## Exercise goal
In the records below, how many lines hold the string "bulk"? Give only the number.

[[ Extracted entries, beginning ]]

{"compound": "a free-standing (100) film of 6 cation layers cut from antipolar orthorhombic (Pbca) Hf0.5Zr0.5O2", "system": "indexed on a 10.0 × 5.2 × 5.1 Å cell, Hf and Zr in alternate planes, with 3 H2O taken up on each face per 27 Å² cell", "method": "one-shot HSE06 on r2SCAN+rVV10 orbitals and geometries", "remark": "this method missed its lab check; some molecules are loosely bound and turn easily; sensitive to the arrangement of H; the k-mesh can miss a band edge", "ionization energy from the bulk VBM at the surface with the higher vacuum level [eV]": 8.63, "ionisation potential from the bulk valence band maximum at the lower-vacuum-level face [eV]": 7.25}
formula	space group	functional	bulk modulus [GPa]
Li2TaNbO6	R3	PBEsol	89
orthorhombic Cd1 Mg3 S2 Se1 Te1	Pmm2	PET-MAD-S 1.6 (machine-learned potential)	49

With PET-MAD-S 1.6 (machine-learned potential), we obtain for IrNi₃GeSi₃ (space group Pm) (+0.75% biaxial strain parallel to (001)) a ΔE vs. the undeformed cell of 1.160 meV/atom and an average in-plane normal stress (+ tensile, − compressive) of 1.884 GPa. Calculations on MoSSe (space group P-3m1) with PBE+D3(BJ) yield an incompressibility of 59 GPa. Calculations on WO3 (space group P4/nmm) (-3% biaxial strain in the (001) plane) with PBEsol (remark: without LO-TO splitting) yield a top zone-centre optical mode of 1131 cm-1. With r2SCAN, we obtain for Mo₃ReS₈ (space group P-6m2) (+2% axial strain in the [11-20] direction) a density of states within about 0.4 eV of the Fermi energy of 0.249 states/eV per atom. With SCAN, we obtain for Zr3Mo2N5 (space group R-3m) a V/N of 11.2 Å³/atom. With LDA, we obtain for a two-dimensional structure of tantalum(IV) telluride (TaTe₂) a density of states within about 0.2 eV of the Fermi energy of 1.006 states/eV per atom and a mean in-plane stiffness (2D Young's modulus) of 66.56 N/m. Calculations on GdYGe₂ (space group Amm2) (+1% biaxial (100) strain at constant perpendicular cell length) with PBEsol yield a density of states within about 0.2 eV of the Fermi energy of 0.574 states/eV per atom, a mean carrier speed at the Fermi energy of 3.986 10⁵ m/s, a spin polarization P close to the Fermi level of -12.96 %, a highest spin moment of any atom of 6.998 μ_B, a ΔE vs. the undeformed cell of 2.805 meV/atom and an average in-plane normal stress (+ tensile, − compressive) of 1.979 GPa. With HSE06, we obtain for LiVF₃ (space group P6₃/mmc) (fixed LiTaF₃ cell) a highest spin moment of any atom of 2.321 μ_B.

[[ Extracted entries, end ]]

## Expected output
2